**WHAT YOU NEED TO DO:**
Among the entries, find the lines with the string "results" and copy them.
[[ DATA FOR THIS EXERCISE, beginning ]]
Simulation summary

## Ca6Sn2NF (Fm-3m, No. 225)
DFT (r2SCAN) results
E_form: -1.44 eV atom⁻¹

## stannite copper manganese tin sulfide (I-42m, No. 121)
r2SCAN with the gap of HSE06, with independent particles results
extinction coefficient k of the film at 248 nm: 1.06
index of refraction of the film at 248 nm: 2.68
[[ DATA FOR THIS EXERCISE, end ]]
**SOLUTION TO THE EXERCISE:**
DFT (r2SCAN) results
r2SCAN with the gap of HSE06, with independent particles results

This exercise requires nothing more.